**Work order**
Entries in the following listing are to be copied exactly as they stand.

--

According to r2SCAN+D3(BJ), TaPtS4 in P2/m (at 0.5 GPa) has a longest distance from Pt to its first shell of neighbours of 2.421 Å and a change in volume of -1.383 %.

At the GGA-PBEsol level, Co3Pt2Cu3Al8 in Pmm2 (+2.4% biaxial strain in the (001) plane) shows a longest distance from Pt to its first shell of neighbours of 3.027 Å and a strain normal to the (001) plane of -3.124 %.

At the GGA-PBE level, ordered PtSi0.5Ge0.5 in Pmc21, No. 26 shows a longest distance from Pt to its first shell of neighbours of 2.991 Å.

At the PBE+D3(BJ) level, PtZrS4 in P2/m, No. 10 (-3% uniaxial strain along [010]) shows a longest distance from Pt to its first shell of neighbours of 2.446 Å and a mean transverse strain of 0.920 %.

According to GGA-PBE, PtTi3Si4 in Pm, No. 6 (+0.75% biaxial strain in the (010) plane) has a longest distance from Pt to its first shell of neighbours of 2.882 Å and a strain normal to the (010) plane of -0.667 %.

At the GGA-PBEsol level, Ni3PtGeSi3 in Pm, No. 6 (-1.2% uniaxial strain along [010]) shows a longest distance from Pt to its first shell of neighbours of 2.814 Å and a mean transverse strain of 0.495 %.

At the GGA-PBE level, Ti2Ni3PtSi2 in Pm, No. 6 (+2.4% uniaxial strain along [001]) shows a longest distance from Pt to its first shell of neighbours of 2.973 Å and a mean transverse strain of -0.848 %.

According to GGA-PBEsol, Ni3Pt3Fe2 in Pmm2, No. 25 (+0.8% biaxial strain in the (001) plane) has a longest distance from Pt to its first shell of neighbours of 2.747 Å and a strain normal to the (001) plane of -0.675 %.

--

**Task result**
According to r2SCAN+D3(BJ), TaPtS4 in P2/m (at 0.5 GPa) has a longest distance from Pt to its first shell of neighbours of 2.421 Å and a change in volume of -1.383 %.

At the GGA-PBEsol level, Co3Pt2Cu3Al8 in Pmm2 (+2.4% biaxial strain in the (001) plane) shows a longest distance from Pt to its first shell of neighbours of 3.027 Å and a strain normal to the (001) plane of -3.124 %.

At the GGA-PBE level, ordered PtSi0.5Ge0.5 in Pmc21, No. 26 shows a longest distance from Pt to its first shell of neighbours of 2.991 Å.

At the PBE+D3(BJ) level, PtZrS4 in P2/m, No. 10 (-3% uniaxial strain along [010]) shows a longest distance from Pt to its first shell of neighbours of 2.446 Å and a mean transverse strain of 0.920 %.

According to GGA-PBE, PtTi3Si4 in Pm, No. 6 (+0.75% biaxial strain in the (010) plane) has a longest distance from Pt to its first shell of neighbours of 2.882 Å and a strain normal to the (010) plane of -0.667 %.

At the GGA-PBEsol level, Ni3PtGeSi3 in Pm, No. 6 (-1.2% uniaxial strain along [010]) shows a longest distance from Pt to its first shell of neighbours of 2.814 Å and a mean transverse strain of 0.495 %.

At the GGA-PBE level, Ti2Ni3PtSi2 in Pm, No. 6 (+2.4% uniaxial strain along [001]) shows a longest distance from Pt to its first shell of neighbours of 2.973 Å and a mean transverse strain of -0.848 %.

According to GGA-PBEsol, Ni3Pt3Fe2 in Pmm2, No. 25 (+0.8% biaxial strain in the (001) plane) has a longest distance from Pt to its first shell of neighbours of 2.747 Å and a strain normal to the (001) plane of -0.675 %.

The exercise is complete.